Exercise prompt: Lines below starting with the line with "C46 -5.6 GPa" and going on through the line with "1.35; B 200 GPa" must be output exactly; the rest of the records must be left out.
====== Given entries ======
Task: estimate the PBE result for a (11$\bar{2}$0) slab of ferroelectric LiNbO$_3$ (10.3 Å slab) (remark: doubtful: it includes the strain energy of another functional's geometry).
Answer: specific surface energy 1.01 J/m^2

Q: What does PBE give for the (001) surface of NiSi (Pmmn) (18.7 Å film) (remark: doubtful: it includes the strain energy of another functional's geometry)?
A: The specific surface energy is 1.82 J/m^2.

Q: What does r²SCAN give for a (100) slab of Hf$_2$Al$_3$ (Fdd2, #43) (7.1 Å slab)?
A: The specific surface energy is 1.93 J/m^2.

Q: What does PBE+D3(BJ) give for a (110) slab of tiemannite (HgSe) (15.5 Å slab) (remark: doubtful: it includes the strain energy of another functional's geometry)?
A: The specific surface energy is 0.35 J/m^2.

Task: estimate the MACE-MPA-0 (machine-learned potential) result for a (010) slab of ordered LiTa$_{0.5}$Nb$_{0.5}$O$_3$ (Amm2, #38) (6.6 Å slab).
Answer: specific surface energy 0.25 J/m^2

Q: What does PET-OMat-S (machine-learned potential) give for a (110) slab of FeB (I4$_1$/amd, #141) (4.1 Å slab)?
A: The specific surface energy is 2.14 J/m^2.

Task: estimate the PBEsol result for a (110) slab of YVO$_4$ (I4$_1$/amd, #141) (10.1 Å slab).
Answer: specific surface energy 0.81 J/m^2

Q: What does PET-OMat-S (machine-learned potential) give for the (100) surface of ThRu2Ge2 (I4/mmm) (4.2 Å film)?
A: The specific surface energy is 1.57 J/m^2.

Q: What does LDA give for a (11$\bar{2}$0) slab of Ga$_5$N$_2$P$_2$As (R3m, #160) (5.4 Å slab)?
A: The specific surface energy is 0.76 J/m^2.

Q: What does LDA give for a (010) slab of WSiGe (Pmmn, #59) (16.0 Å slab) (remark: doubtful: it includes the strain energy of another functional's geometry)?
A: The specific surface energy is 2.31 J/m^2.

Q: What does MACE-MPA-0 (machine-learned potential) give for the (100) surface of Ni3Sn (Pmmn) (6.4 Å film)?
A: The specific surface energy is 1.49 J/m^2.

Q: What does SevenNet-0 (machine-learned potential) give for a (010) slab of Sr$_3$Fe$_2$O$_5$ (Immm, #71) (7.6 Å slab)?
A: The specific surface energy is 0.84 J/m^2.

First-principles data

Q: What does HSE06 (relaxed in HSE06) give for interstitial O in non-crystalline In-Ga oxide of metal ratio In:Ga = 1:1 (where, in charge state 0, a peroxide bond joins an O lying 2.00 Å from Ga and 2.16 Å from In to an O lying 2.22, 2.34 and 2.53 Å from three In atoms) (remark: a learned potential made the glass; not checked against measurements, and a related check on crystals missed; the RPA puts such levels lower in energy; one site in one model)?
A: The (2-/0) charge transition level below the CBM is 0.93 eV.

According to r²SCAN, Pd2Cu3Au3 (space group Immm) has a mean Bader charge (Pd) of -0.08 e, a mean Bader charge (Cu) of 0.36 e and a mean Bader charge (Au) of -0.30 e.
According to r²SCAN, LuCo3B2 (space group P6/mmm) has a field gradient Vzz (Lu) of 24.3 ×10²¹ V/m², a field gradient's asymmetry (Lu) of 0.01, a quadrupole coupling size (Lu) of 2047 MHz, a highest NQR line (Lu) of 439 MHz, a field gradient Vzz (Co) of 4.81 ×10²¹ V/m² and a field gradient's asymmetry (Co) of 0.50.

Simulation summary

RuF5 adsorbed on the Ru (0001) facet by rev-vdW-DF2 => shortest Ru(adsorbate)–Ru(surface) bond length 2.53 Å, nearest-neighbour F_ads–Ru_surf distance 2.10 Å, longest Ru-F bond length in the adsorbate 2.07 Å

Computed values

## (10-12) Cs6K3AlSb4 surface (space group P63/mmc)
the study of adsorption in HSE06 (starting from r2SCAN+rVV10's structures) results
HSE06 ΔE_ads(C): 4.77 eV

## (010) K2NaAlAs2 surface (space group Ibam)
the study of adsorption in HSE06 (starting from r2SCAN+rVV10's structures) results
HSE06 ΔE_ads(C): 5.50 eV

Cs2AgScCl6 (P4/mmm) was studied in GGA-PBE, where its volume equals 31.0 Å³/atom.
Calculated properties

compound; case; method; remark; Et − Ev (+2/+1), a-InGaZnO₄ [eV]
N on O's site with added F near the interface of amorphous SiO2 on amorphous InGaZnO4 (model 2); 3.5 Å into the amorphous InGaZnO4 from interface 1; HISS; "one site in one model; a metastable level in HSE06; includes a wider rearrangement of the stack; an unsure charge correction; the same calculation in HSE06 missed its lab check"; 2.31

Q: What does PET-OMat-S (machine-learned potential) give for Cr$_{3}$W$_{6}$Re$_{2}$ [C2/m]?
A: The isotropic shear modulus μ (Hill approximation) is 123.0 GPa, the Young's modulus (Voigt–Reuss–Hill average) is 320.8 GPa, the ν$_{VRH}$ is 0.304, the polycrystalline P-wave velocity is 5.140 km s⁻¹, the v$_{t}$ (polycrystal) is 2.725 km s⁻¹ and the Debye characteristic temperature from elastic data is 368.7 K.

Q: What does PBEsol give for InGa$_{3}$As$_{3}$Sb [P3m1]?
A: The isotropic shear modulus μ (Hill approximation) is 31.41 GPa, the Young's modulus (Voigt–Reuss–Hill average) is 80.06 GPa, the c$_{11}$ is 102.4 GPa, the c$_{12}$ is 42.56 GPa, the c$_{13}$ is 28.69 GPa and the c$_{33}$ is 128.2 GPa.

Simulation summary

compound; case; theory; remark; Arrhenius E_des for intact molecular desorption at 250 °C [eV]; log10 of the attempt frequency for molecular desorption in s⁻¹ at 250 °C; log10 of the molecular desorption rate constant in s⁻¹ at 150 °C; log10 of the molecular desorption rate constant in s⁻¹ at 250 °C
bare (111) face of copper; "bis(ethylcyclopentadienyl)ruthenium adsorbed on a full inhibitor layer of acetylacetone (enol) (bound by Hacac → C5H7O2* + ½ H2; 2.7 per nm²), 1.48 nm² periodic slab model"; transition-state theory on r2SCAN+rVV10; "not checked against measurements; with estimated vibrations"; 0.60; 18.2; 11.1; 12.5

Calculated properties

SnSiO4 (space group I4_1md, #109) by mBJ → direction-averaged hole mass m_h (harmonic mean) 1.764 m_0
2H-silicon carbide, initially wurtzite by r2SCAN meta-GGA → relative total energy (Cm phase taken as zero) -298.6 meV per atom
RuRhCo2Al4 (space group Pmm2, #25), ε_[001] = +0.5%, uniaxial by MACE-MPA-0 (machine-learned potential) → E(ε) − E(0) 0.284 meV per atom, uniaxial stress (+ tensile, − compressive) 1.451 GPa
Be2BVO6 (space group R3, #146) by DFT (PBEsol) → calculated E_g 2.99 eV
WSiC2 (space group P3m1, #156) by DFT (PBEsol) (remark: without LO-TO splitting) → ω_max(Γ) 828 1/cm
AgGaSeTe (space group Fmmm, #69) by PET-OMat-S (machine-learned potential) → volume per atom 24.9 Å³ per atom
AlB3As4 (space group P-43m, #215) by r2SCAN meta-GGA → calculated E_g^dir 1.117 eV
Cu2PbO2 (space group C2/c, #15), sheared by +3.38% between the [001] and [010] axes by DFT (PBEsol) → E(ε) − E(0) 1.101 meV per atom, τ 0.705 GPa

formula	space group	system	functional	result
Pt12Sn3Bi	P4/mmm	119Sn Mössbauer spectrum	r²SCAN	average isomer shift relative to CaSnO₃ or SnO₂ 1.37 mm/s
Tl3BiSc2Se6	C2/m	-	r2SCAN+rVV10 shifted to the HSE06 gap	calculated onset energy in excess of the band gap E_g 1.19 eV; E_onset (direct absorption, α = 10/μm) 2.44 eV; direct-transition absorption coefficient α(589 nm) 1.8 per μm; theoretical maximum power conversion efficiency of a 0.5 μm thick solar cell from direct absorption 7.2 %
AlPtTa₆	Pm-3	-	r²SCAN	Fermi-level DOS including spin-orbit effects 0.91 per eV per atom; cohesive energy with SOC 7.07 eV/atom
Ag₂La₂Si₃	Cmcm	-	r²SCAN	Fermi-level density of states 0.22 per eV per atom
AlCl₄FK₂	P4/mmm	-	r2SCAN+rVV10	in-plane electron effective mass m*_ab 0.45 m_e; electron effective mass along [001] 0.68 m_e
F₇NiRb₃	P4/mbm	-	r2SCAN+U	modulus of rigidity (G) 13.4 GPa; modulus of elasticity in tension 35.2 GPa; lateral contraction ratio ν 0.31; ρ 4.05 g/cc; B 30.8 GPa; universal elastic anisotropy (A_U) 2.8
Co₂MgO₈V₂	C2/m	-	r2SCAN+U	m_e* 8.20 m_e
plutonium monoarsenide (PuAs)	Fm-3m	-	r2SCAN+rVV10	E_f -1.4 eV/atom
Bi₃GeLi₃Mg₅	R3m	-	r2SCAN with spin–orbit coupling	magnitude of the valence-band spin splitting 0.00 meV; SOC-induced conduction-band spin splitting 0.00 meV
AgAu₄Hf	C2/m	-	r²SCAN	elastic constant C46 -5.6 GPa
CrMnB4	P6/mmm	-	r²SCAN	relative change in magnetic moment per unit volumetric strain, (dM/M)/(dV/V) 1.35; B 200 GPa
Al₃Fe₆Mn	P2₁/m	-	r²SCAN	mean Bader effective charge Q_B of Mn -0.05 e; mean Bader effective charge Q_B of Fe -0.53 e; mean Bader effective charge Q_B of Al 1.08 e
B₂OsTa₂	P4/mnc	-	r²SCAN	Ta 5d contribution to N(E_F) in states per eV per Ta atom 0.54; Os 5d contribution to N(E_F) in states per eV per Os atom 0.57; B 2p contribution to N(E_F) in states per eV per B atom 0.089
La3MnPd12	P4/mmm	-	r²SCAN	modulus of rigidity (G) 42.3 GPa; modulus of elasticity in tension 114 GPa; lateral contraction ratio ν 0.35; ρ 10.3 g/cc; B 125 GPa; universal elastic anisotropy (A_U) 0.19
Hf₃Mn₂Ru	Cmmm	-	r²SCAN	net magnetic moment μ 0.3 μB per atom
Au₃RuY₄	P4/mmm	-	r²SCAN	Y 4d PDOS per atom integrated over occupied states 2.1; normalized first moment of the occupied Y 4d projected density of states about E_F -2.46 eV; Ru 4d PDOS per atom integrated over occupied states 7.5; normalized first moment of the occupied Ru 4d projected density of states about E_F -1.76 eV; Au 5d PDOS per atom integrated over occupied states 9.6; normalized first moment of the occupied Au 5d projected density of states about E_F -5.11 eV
======
Answer for this exercise:
AgAu₄Hf	C2/m	-	r²SCAN	elastic constant C46 -5.6 GPa
CrMnB4	P6/mmm	-	r²SCAN	relative change in magnetic moment per unit volumetric strain, (dM/M)/(dV/V) 1.35; B 200 GPa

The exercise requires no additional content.